In the listing, find every line that has the string "atomic" and copy it.
▼
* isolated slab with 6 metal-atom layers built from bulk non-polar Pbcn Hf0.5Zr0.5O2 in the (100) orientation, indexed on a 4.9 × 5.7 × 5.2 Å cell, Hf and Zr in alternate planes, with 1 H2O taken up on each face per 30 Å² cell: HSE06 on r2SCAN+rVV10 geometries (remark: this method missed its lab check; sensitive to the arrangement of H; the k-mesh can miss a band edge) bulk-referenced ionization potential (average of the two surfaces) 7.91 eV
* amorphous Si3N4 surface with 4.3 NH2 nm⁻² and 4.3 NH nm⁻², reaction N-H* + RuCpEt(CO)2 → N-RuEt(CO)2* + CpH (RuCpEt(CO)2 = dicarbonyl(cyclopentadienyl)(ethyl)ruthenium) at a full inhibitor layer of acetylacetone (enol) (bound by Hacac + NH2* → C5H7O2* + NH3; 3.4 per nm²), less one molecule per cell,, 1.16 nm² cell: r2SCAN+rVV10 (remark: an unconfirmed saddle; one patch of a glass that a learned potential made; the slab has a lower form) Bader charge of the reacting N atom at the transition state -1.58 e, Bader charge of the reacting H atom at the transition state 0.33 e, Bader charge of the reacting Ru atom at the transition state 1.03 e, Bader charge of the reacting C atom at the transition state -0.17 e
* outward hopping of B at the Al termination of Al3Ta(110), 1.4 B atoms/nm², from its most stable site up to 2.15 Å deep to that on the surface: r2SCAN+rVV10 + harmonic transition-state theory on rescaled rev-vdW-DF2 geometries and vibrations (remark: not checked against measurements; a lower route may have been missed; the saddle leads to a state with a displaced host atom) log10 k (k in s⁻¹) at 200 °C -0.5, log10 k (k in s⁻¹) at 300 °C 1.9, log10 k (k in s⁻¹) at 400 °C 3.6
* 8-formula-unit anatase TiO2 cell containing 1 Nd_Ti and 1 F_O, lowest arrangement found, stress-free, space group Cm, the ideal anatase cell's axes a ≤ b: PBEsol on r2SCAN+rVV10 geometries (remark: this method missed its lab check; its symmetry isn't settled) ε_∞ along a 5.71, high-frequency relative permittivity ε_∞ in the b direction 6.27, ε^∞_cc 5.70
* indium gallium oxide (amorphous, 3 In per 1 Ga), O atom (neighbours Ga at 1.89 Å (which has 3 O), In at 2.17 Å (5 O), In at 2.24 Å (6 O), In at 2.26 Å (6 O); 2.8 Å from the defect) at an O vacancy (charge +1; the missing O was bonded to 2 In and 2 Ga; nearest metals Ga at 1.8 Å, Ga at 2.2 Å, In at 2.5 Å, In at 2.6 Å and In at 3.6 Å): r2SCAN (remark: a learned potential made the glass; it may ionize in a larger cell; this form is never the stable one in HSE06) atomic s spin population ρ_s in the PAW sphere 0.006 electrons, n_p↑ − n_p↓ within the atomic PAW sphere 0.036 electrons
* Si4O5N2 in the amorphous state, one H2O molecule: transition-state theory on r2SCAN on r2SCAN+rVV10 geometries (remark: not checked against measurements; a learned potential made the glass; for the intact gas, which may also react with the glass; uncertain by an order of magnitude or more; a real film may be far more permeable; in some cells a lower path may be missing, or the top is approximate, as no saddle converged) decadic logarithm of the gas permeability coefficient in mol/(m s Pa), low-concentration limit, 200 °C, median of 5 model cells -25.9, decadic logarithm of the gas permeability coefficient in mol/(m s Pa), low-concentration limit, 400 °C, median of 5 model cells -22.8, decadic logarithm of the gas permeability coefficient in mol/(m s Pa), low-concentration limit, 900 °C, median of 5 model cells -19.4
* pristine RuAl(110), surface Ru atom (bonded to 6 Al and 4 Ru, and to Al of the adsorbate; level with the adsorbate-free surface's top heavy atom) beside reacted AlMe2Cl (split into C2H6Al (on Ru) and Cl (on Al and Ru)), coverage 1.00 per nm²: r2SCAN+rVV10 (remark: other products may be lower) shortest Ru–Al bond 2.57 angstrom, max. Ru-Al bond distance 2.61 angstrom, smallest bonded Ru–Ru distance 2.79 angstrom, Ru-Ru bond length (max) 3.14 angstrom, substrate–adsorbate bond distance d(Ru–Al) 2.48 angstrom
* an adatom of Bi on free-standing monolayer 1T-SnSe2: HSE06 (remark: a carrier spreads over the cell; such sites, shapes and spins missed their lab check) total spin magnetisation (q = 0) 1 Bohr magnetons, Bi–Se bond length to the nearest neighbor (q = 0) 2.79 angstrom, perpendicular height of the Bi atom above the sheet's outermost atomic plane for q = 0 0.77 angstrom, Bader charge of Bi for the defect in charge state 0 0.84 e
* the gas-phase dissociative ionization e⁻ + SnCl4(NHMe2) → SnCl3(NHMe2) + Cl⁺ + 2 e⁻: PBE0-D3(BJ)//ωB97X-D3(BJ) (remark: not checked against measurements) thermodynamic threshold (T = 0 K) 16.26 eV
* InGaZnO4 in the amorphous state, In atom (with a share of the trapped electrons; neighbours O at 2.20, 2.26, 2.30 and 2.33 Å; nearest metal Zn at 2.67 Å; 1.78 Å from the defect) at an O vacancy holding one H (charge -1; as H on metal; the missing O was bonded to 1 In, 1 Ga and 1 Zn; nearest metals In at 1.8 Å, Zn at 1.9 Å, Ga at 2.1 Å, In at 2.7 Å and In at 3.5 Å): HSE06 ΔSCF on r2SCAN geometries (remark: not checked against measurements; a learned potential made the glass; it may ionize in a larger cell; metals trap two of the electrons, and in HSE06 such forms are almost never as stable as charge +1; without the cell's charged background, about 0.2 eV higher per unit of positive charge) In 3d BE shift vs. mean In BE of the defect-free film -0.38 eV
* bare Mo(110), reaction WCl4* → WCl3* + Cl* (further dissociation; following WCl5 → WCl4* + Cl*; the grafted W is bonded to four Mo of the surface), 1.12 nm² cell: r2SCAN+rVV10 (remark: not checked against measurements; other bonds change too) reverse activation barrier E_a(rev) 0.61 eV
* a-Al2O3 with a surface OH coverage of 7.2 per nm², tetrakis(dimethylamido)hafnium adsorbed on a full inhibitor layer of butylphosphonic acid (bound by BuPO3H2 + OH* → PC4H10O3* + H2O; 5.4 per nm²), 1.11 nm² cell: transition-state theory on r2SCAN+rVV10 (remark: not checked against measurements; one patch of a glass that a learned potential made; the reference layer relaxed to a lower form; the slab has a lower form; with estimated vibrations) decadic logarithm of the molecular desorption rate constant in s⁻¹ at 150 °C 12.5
▲
→ Output below:
* indium gallium oxide (amorphous, 3 In per 1 Ga), O atom (neighbours Ga at 1.89 Å (which has 3 O), In at 2.17 Å (5 O), In at 2.24 Å (6 O), In at 2.26 Å (6 O); 2.8 Å from the defect) at an O vacancy (charge +1; the missing O was bonded to 2 In and 2 Ga; nearest metals Ga at 1.8 Å, Ga at 2.2 Å, In at 2.5 Å, In at 2.6 Å and In at 3.6 Å): r2SCAN (remark: a learned potential made the glass; it may ionize in a larger cell; this form is never the stable one in HSE06) atomic s spin population ρ_s in the PAW sphere 0.006 electrons, n_p↑ − n_p↓ within the atomic PAW sphere 0.036 electrons
* an adatom of Bi on free-standing monolayer 1T-SnSe2: HSE06 (remark: a carrier spreads over the cell; such sites, shapes and spins missed their lab check) total spin magnetisation (q = 0) 1 Bohr magnetons, Bi–Se bond length to the nearest neighbor (q = 0) 2.79 angstrom, perpendicular height of the Bi atom above the sheet's outermost atomic plane for q = 0 0.77 angstrom, Bader charge of Bi for the defect in charge state 0 0.84 e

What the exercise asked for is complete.